Gather the lines below that include the string "materials", copying each in full.

BEGIN Data to process

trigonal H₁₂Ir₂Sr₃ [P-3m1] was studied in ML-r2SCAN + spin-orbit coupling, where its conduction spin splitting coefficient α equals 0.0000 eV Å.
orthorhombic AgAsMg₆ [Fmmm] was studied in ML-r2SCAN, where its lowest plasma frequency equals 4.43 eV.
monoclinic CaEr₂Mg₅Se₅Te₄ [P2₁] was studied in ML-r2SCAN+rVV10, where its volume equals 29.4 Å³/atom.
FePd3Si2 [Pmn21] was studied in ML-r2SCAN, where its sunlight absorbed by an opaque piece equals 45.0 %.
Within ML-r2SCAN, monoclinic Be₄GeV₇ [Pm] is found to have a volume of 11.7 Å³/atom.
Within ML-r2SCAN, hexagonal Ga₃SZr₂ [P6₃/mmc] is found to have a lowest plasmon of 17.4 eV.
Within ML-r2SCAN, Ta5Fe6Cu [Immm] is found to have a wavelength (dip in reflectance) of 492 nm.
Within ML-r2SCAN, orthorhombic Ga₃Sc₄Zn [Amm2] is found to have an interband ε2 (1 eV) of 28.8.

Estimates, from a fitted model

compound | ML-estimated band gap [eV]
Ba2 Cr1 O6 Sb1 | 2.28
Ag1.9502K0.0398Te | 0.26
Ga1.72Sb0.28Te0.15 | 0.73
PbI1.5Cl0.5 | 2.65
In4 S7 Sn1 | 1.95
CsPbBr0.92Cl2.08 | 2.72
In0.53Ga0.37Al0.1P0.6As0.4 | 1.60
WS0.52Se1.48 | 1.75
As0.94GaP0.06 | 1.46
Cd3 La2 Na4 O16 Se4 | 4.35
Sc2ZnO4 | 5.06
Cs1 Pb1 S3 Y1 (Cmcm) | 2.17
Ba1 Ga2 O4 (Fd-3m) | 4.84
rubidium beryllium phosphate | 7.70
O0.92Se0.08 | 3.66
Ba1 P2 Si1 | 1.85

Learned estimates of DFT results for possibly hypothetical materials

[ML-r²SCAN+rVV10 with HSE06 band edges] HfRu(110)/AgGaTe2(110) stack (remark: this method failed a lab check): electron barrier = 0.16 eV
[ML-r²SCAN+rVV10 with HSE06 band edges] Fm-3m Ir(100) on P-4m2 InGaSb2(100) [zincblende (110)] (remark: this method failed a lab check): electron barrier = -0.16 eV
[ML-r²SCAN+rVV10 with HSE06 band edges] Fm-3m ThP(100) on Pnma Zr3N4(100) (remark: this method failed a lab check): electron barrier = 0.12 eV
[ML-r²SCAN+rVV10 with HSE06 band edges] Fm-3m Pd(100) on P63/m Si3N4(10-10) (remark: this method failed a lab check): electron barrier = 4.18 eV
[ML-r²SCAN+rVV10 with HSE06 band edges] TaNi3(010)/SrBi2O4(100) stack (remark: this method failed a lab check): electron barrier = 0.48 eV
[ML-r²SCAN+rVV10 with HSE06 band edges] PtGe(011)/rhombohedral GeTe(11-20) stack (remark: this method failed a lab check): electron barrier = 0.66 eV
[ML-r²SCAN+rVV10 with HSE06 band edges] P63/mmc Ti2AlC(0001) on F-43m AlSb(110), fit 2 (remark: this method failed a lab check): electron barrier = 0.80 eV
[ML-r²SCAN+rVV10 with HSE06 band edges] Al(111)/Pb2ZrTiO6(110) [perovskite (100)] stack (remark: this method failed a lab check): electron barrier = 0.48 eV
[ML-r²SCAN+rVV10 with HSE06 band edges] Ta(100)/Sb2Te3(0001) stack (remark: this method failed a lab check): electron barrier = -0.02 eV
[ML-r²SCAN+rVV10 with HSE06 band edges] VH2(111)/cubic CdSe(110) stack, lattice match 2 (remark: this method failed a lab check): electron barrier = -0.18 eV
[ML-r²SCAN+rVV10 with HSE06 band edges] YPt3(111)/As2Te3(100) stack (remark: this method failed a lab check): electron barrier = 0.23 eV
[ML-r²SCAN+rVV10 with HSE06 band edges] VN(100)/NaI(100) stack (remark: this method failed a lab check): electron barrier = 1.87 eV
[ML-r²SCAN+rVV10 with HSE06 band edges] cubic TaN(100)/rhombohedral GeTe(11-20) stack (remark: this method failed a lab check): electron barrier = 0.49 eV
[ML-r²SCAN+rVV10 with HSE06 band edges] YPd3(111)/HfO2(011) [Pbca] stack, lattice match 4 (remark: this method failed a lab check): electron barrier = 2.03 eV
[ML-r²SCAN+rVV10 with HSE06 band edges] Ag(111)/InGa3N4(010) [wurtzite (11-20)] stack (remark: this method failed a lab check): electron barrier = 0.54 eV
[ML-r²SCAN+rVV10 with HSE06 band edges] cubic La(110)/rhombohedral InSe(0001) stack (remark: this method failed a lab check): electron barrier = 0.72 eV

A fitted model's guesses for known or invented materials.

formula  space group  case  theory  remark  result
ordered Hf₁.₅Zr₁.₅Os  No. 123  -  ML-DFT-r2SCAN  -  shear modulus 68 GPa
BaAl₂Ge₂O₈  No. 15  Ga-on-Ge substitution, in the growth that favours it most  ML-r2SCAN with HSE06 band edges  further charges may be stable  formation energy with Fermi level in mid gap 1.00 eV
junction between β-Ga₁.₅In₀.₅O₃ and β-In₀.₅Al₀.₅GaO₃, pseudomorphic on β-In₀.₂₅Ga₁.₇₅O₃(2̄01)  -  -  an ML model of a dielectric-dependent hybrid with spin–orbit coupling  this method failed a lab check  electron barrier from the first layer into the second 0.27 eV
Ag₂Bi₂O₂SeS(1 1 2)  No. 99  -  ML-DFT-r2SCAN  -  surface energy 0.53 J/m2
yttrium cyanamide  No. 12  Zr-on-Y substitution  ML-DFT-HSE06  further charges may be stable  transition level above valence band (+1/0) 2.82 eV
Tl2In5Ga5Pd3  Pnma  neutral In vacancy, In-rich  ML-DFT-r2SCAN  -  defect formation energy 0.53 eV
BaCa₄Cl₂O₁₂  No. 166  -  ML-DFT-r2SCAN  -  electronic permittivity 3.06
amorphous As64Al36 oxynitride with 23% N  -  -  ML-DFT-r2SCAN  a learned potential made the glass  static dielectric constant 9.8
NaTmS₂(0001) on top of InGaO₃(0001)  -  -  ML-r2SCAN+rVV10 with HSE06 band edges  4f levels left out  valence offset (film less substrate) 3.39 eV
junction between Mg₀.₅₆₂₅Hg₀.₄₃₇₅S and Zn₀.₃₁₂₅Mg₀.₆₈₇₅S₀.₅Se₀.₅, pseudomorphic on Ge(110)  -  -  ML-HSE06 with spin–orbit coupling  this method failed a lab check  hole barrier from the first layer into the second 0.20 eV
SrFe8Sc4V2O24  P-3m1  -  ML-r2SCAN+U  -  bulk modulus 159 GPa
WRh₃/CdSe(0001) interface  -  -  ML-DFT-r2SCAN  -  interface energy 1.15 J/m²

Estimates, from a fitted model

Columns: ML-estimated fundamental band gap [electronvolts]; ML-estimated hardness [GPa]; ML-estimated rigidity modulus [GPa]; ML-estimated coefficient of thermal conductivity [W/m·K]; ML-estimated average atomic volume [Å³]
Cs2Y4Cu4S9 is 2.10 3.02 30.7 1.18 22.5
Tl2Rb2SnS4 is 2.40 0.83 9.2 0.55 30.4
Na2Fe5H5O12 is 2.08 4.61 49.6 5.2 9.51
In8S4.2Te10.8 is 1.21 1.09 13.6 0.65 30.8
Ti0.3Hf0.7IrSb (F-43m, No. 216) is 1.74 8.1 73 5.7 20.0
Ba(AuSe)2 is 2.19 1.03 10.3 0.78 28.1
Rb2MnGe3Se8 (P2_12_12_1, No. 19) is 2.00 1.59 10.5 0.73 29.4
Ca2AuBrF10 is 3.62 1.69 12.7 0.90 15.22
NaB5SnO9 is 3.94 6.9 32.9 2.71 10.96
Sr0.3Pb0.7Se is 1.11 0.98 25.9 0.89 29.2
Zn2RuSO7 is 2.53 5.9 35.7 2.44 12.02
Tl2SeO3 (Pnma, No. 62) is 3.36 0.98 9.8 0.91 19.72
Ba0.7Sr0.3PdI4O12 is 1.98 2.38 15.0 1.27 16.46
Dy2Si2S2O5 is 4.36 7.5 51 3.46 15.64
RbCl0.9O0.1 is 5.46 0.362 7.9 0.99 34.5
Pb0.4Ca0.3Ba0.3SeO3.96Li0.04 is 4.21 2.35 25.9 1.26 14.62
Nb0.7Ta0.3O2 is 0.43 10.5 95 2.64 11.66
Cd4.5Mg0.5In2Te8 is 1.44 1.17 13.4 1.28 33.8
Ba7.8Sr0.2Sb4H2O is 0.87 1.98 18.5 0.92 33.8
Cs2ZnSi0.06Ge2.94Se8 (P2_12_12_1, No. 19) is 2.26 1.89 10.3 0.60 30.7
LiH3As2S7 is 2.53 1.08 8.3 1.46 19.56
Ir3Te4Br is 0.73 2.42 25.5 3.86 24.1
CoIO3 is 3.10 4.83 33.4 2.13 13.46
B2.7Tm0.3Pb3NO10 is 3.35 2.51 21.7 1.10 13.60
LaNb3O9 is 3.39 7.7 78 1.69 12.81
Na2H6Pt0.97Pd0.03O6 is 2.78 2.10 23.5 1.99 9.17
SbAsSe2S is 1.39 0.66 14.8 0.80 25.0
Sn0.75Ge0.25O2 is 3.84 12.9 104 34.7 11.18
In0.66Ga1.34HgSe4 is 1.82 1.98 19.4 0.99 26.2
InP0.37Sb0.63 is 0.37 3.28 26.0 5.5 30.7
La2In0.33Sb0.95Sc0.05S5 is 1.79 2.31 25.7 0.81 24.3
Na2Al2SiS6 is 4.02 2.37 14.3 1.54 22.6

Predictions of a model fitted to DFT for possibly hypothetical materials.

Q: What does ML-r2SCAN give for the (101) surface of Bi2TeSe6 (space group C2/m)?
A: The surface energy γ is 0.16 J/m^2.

END Data to process

Answer below:
Learned estimates of DFT results for possibly hypothetical materials
A fitted model's guesses for known or invented materials.
Predictions of a model fitted to DFT for possibly hypothetical materials.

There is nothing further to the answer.